# [How to complete this task]
Make an exact copy of the lines from the one containing "AM05 gives a" to the end of the records below, and leave out everything else.
*** Material shown ***
DFT results

DFT (PBEsol) predicts that a sheet of ordered WS1.5Se0.5 (remark: doubtful) has an effective mass of electrons of 0.39 m0.

PBE+D3(BJ) gives Mg2Br3I [P3m1] (-1.5% uniaxial strain along [11-20]) a volume per atom of 27.9 Å3/atom.

PET-OMat-S (machine-learned potential) predicts that InAl2BAs4 [P3m1] has an elastic stiffness coefficient c44 of 30.62 GPa, a Hill-averaged Poisson ratio of 0.286, an empirically estimated Vickers hardness of 5.055 GPa, a longitudinal sound speed in the polycrystalline material of 5.035 km s⁻¹, a speed of sound (shear waves, polycrystal) of 2.755 km s⁻¹ and a Debye temperature from elastic wave velocities of 323.7 K.

r2SCAN meta-GGA gives the Pd-Au-Sn compound PdAuSn8 [C222] (biaxial ε_∥ = +3%, (100) plane) a unit-cell parameter a of 6.281 Å, a lattice parameter b of 12.20 Å, a lattice parameter c of 6.651 Å, a ρ of 8.168 g/cm³, an average nearest-neighbor distance of 2.833 Å and a minimum first-shell distance around Pd of 2.804 Å.

BLYP gives the Ti-Sn compound Ti5Sn3 [P63/mcm] a density of states N(E) averaged over approximately E_F ± 0.4 eV of 1.066 states/eV per atom.

RPBE predicts that tungsten zirconium nitride (WZr7N8) [P-3m1] has a calculated band gap of 0.00 eV.

DFT (PBEsol) gives MoSeTe [P-3m1] a calculated minimum vertical band gap of 1.278 eV.

AM05 gives a sheet of ordered Cd0.75Zn0.25F2 an electron affinity χ of 4.61 eV.

DFT-LDA gives a sheet of molybdenum selenide (MoSe2) (in-plane uniaxial ε = -1.2%, ⊥ shortest lattice translation) a frequency of the lowest Γ-point optical mode (negative values denote imaginary frequencies) of 170.9 cm^-1.

DFT (PBEsol) gives Ga2AlBAs4 [P3m1] (-4.5% strain along [1-100], no Poisson relaxation) an energy difference ΔE with respect to the unstrained lattice of 18.92 meV/atom and a tension-positive uniaxial stress of -6.884 GPa.

PBE+D3(BJ) predicts that ordered BiSbSe1.5Te1.5 [Pm] has a volume per atom of 30.1 Å3/atom.

HSE06@PBE gives ordered In0.5Al0.5N [P3m1] (using the GaAlN2 cell parameters) a calculated band gap of 2.78 eV. Measurements on In0.5Al0.5N (alloy, wurtzite, P63mc) find an optical gap of 2.56 eV (film, sputtered on sapphire, degenerate n-type 10^20-10^21 cm-3, Burstein-Moss shifted).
*** End of Material shown ***
# [Expected output]
AM05 gives a sheet of ordered Cd0.75Zn0.25F2 an electron affinity χ of 4.61 eV.

DFT-LDA gives a sheet of molybdenum selenide (MoSe2) (in-plane uniaxial ε = -1.2%, ⊥ shortest lattice translation) a frequency of the lowest Γ-point optical mode (negative values denote imaginary frequencies) of 170.9 cm^-1.

DFT (PBEsol) gives Ga2AlBAs4 [P3m1] (-4.5% strain along [1-100], no Poisson relaxation) an energy difference ΔE with respect to the unstrained lattice of 18.92 meV/atom and a tension-positive uniaxial stress of -6.884 GPa.

PBE+D3(BJ) predicts that ordered BiSbSe1.5Te1.5 [Pm] has a volume per atom of 30.1 Å3/atom.

HSE06@PBE gives ordered In0.5Al0.5N [P3m1] (using the GaAlN2 cell parameters) a calculated band gap of 2.78 eV. Measurements on In0.5Al0.5N (alloy, wurtzite, P63mc) find an optical gap of 2.56 eV (film, sputtered on sapphire, degenerate n-type 10^20-10^21 cm-3, Burstein-Moss shifted).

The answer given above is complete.